Which lines in the records below contain the word "vacancy"? Copy each one.

(Saved data entries)
__________________________________________________

Calculated properties

crystal & space group & system & theory & remark & defect formation enthalpy ΔHf [eV] \\
\hline
hexagonal LaZrNi₈B₂ (lanthanum zirconium nickel boride) & P6/mmm & neutral lanthanum on the nickel site (LaNi) (6-fold site), 36-atom cell, from the pure elements & rMS-RPBEl & doubtful: it includes the strain energy of another functional's geometry & 1.4 \\
monoclinic CsC₂O₂ & C2/m & neutral hydrogen interstitial (Hᵢ), 40-atom cell, from the pure elements & revTPSS & doubtful: it includes the strain energy of another functional's geometry & 1.9 \\
tetragonal Zr₂TiAu intermetallic & P4/mmm & neutral titanium vacancy (VTi), 32-atom cell, from the pure elements & SG4 & doubtful: it includes the strain energy of another functional's geometry & 2.8 \\
hexagonal Sc₄SnC₂Se & P6̄m2 & neutral selenium on the tin site (SeSn), 32-atom cell, from the pure elements & TM & doubtful: it includes the strain energy of another functional's geometry & -0.6 \\
tetragonal Sc₃TaPt₁₂ intermetallic & P4/mmm & neutral platinum vacancy (VPt) (site 1 of 5), 32-atom cell, from the pure elements & r²SCAN-L & doubtful: it includes the strain energy of another functional's geometry & 1.9 \\
TiCu6Al6 & C2/m & neutral Al-on-Cu antisite (site 2 of 2), 26-atom cell, from the pure elements & r2SCAN meta-GGA & - & 0.5 \\
monoclinic Ga₄N₂PAs & Pm & neutral gallium on the arsenic site (GaAs), 32-atom cell, from the pure elements & BEEF-vdW & doubtful: it includes the strain energy of another functional's geometry & 1.0 \\
orthorhombic Ta₂NbVN₄ (tantalum niobium vanadium nitride) & Pmm2 & neutral niobium on the vanadium site (Nb_V), 32-atom cell, from the pure elements & HSE06 hybrid DFT & doubtful: it includes the strain energy of another functional's geometry & -0.3 \\
monoclinic CsRb₃Cd₂Sn₂ intermetallic & Pm & neutral cesium on the rubidium site (CsRb) (site 1 of 3), 32-atom cell, from the pure elements & vdW-DF-C09 & doubtful: it includes the strain energy of another functional's geometry & -0.2 \\
hexagonal Hf₆RuIn₂ intermetallic & P6̄2m & neutral ruthenium on the hafnium site (RuHf) (13-fold site), 27-atom cell, from the pure elements & r²SCAN+SOC & doubtful: it includes the strain energy of another functional's geometry & 0.5 \\
rhombohedral ordered BaS₀.₂₅Se₀.₇₅ & R3̄m & neutral selenium vacancy (VSe) (site 2 of 2), 32-atom cell, from the pure elements & GGA-PBEsol & - & 4.3 \\
tetragonal PdIn₆ intermetallic & P4/mmm & neutral indium vacancy (VIn) (site 1 of 3), 28-atom cell, Pd-rich & GGA-PBEsol & - & 0.1 \\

__________________________________________________

RESPONSE TO THIS EXERCISE ->
tetragonal Zr₂TiAu intermetallic & P4/mmm & neutral titanium vacancy (VTi), 32-atom cell, from the pure elements & SG4 & doubtful: it includes the strain energy of another functional's geometry & 2.8 \\
tetragonal Sc₃TaPt₁₂ intermetallic & P4/mmm & neutral platinum vacancy (VPt) (site 1 of 5), 32-atom cell, from the pure elements & r²SCAN-L & doubtful: it includes the strain energy of another functional's geometry & 1.9 \\
rhombohedral ordered BaS₀.₂₅Se₀.₇₅ & R3̄m & neutral selenium vacancy (VSe) (site 2 of 2), 32-atom cell, from the pure elements & GGA-PBEsol & - & 4.3 \\
tetragonal PdIn₆ intermetallic & P4/mmm & neutral indium vacancy (VIn) (site 1 of 3), 28-atom cell, Pd-rich & GGA-PBEsol & - & 0.1 \\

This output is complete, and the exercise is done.